Your assignment: Show each line in the listing below that contains the word "Pnma".

Data for this task:
Formula	Symmetry	Case	Theory	Result
Na₂SrAl₂TeSe₃	Cmcm	calculated at 300 K	ML-r2SCAN+rVV10	isotopically pure lattice thermal conductivity 1.4 W/(m K)
titanium disulfide	P3m1	calculated at 300 K	ML-r²SCAN	isotopically pure lattice thermal conductivity 9 W/(m K)
BaCd₂O₃	P2₁2₁2	calculated at 300 K	ML-r²SCAN	isotopically pure lattice thermal conductivity 1.9 W/(m K)
Gd₂BeO₄	Pnma	calculated at 300 K	ML-r²SCAN	isotopically pure lattice thermal conductivity 3 W/(m K)
nickel selenite	P2₁/c	calculated at 300 K	ML-r2SCAN+U	isotopically pure lattice thermal conductivity 6 W/(m K)
Ba₄GeN₄	P2₁/c	-	ML-r²SCAN	mean lattice thermal conductivity with one isotope of each element at 300 K by the Boltzmann equation in r2SCAN 1.0 W/(m K)
LiTiIrSi	R3̄c	temperature: 300	ML-r²SCAN	mean lattice thermal conductivity with one isotope of each element at 300 K by the Boltzmann equation in r2SCAN 17 W/(m K)
LiTl₃Ce₂S₆	C2/m	calculated at 300 K	ML-r2SCAN+rVV10	isotopically pure lattice thermal conductivity 0.9 W/(m K)
RbBa₃Na₂H₁₈Ir₃	F4̄3m	-	ML-r2SCAN+rVV10	mean lattice thermal conductivity with one isotope of each element at 300 K by the Boltzmann equation in r2SCAN 2.3 W/(m K)
LaCoN₃	C2/m	calculated at 300 K	ML-r²SCAN	isotopically pure lattice thermal conductivity 2.6 W/(m K)
La3Ti18Zn2Co2O40	Cm	at 300 K	ML-r2SCAN+U	isotopically pure lattice thermal conductivity 3 W/(m K)
iron diphosphide	Pnnm	temperature: 300	ML-r²SCAN	mean lattice thermal conductivity with one isotope of each element at 300 K by the Boltzmann equation in r2SCAN 80 W/(m K)
ZnMnTe₂	P4̄m2	calculated at 300 K	ML-r2SCAN+rVV10	isotopically pure lattice thermal conductivity 11 W/(m K)
Li₂Ca₂Y₂In₂Te₉	C2/c	calculated at 300 K	ML-r2SCAN+rVV10	isotopically pure lattice thermal conductivity 1.1 W/(m K)
Sc₂WO₆	P3̄1m	-	ML-r²SCAN	mean lattice thermal conductivity with one isotope of each element at 300 K by the Boltzmann equation in r2SCAN 10 W/(m K)
LiCrO2	F-43m	-	ML-r²SCAN	mean lattice thermal conductivity with one isotope of each element at 300 K by the Boltzmann equation in r2SCAN 28 W/(m K)
SrCe2Se4	I-42d	at 300 K	ML-r2SCAN+rVV10	isotopically pure lattice thermal conductivity 1.5 W/(m K)
Ba₃AlAs₃	P4̄	calculated at 300 K	ML-r²SCAN	isotopically pure lattice thermal conductivity 1.2 W/(m K)
Cu₄P₃SeS₃	P1̄	calculated at 300 K	ML-r2SCAN+rVV10	isotopically pure lattice thermal conductivity 2.1 W/(m K)
Tl₂BaSe₂	R3̄m	calculated at 300 K	ML-r²SCAN	isotopically pure lattice thermal conductivity 0.9 W/(m K)
ordered Ba₀.₅Sr₀.₅Fe₂O₄	P3̄1m	calculated at 300 K	ML-r2SCAN+U	isotopically pure lattice thermal conductivity 1.6 W/(m K)
La2ZnIrO6	P21/c	at 300 K	ML-r²SCAN	isotopically pure lattice thermal conductivity 4 W/(m K)
lanthanum platinum bismuthide	F4̄3m	temperature: 300	ML-r²SCAN	mean lattice thermal conductivity with one isotope of each element at 300 K by the Boltzmann equation in r2SCAN 2.3 W/(m K)
AgKGa₂Se₂S₂	C2	-	ML-r2SCAN+rVV10	mean lattice thermal conductivity with one isotope of each element at 300 K by the Boltzmann equation in r2SCAN 0.6 W/(m K)
Nd3YGa4Te8	P21/m	at 300 K	ML-r2SCAN+rVV10	isotopically pure lattice thermal conductivity 0.8 W/(m K)
Mg₃Al₃Cu₅Bi₂Te₁₃	P2₁/c	temperature: 300	ML-r²SCAN	mean lattice thermal conductivity with one isotope of each element at 300 K by the Boltzmann equation in r2SCAN 1.4 W/(m K)
ZrIn₃Se₄O	P2₁	calculated at 300 K	ML-r2SCAN+rVV10	isotopically pure lattice thermal conductivity 1.3 W/(m K)
RbLaZnTe3	Cmcm	at 300 K	ML-r2SCAN+rVV10	isotopically pure lattice thermal conductivity 0.8 W/(m K)
SrBi₂Te₄	R3̄m	-	ML-r2SCAN+rVV10	mean lattice thermal conductivity with one isotope of each element at 300 K by the Boltzmann equation in r2SCAN 1.8 W/(m K)
CaCr₂O₅	Pmmn	calculated at 300 K	ML-r2SCAN+U	isotopically pure lattice thermal conductivity 7 W/(m K)
Dy₄GaSbS₉	Pm	temperature: 300	ML-r²SCAN	mean lattice thermal conductivity with one isotope of each element at 300 K by the Boltzmann equation in r2SCAN 1.1 W/(m K)
bismuth sulfoiodide	P3̄	-	ML-r2SCAN+rVV10	mean lattice thermal conductivity with one isotope of each element at 300 K by the Boltzmann equation in r2SCAN 1.2 W/(m K)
The (010) surface of LaY2Si2Te (Pmmn) was studied in an ML model of the study of adsorption in HSE06+D4 (starting from r2SCAN's structures), where its NH3 adsorption energy (HSE06+D4) equals -0.9 eV.

The (11-23) surface of Ba6Zn3AgPt3Au2 (R3) was studied in ML-RPBE, where its DFT-RPBE adsorption energy E_ads of H equals -0.3 eV.

Within an ML model of the study of adsorption in HSE06 (starting from r2SCAN's structures), the Fe8YZr3(10-11) surface (R3m, #160) is found to have a ΔE_ads(CO) at the HSE06 level of -2.6 eV.

The (10-10) surface of LaPd2Al3 (P6/mmm) was studied in ML-RPBE, where its DFT-RPBE adsorption energy E_ads of H equals -0.5 eV.

Within ML-RPBE, the GaNaSi(101) surface (P4/nmm, #129) is found to have a DFT-RPBE adsorption energy E_ads of H of 0.0 eV.

the Hf3PdSb7(001) surface (Pnma, #62) was studied in ML-RPBE, where its DFT-RPBE adsorption energy E_ads of H equals -0.1 eV.

the BiMgPd14(100) surface (P4/mmm, #123) was studied in ML-RPBE, where its DFT-RPBE adsorption energy E_ads of O equals 1.1 eV.

the Cu4IrZr5(102) surface (P4/mmm, #123) was studied in ML-RPBE, where its DFT-RPBE adsorption energy E_ads of H equals -0.8 eV.

Within an ML model of the study of adsorption in HSE06 (starting from r2SCAN's structures), the BaCu4HfNi2P10(101) surface (P42/mnm, #136) is found to have an energy of sulfur adsorption with the Heyd–Scuseria–Ernzerhof (HSE06) functional of -0.9 eV.

the BiInO3(11-20) surface (P63cm, #185) was studied in ML-r2SCAN, where its oxygen adsorption energy calculated with the r²SCAN functional equals 2.8 eV.

the Al5P3Te3(010) surface (Cc, #9) was studied in ML-RPBE, where its DFT-RPBE adsorption energy E_ads of N equals 0.6 eV.

The (111) surface of AgSbS2 (Cmme) was studied in ML-RPBE, where its *OOH adsorption energy ΔE from RPBE equals 4.2 eV.

the Hf4In5Mn2(031) surface (Pbam, #55) was studied in an ML model of the study of adsorption in HSE06+D4 (starting from r2SCAN's structures), where its ΔE_ads of S (HSE06-D4) equals -3.2 eV.

The (100) surface of InSb (Fm-3m) was studied in ML-RPBE, where its *OH adsorption energy ΔE from RPBE equals 0.4 eV.

Within ML-RPBE, the GeRh2Zn(110) surface (Fm-3m, #225) is found to have a DFT-RPBE adsorption energy E_ads of H of -0.3 eV.

the GeSbSc(001) surface (P4/nmm, #129) was studied in an ML model of the study of adsorption in HSE06 (starting from r2SCAN's structures), where its energy of oxygen adsorption with the Heyd–Scuseria–Ernzerhof (HSE06) functional equals -0.1 eV.

Within ML-r2SCAN, the B2In2MoSi(130) surface (Cmcm, #63) is found to have a carbon adsorption energy calculated with the r²SCAN functional of 2.8 eV.

The (310) surface of Y10TiRu3Pt2 (I4/mcm) was studied in ML-r2SCAN, where its oxygen adsorption energy calculated with the r²SCAN functional equals -3.6 eV.

the Mg2MnO5Ti(101) surface (Ima2, #46) was studied in an ML model of the study of adsorption in HSE06+D4 (starting from r2SCAN's structures), where its OH adsorption energy (HSE06+D4) equals -0.6 eV.

Within ML-RPBE, the Al13TaW2(10-11) surface (R-3, #148) is found to have a DFT-RPBE adsorption energy E_ads of N of -1.1 eV.

Within ML-r2SCAN, the Ge3La2Ni4Pd(112) surface (P-4m2, #115) is found to have an adsorption energy of NH3 calculated with the r²SCAN functional of -1.0 eV.

The (11-20) surface of Hf3Fe8Y (R3m) was studied in ML-RPBE, where its DFT-RPBE adsorption energy E_ads of H equals -0.8 eV.

the Bi5Ir2O12(10-1) surface (C2/m, #12) was studied in an ML model of the study of adsorption in HSE06+D4 (starting from r2SCAN's structures), where its ΔE_ads of N (HSE06-D4) equals 2.1 eV.

Within ML-r2SCAN, the PS3Sc8Se3(02-21) surface (R-3m, #166) is found to have an adsorption energy of H2O calculated with the r²SCAN functional of -1.1 eV.

the AsGe2Si3(0001) surface (R-3m, #166) was studied in ML-RPBE, where its DFT-RPBE adsorption energy E_ads of N equals 1.9 eV.

Within an ML model of the study of adsorption in HSE06 (starting from r2SCAN's structures), the (001) surface of Ni2Ru3Zn (P4/mmm) is found to have a ΔE_ads(N2) at the HSE06 level of -0.4 eV.

Within an ML model of the study of adsorption in HSE06+D4 (starting from r2SCAN's structures), the GeO3Zn(11-20) surface (R3c, #161) is found to have an OH adsorption energy (HSE06+D4) of 1.3 eV.

the BaCaLa2Ni(201) surface (P4/mmm, #123) was studied in ML-RPBE, where its DFT-RPBE adsorption energy E_ads of H equals -0.6 eV.

Within ML-RPBE, the Al10MgP10SiTe3(001) surface (C2/m, #12) is found to have a DFT-RPBE adsorption energy E_ads of H of 0.1 eV.

the C3Nb4Si MAX phase(20-21) surface was studied in an ML model of the study of adsorption in HSE06+D4 (starting from r2SCAN's structures), where its ΔE_ads of O (HSE06-D4) equals -1.6 eV.

Within ML-RPBE, the B2C2Ca(112) surface (I4/mcm, #140) is found to have a DFT-RPBE adsorption energy E_ads of N of 0.0 eV.

The (001) surface of V3Si5Ge5Mo2 (C2/c) was studied in ML-RPBE, where its DFT-RPBE adsorption energy E_ads of H equals -0.1 eV.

Expected answer:
Gd₂BeO₄	Pnma	calculated at 300 K	ML-r²SCAN	isotopically pure lattice thermal conductivity 3 W/(m K)
the Hf3PdSb7(001) surface (Pnma, #62) was studied in ML-RPBE, where its DFT-RPBE adsorption energy E_ads of H equals -0.1 eV.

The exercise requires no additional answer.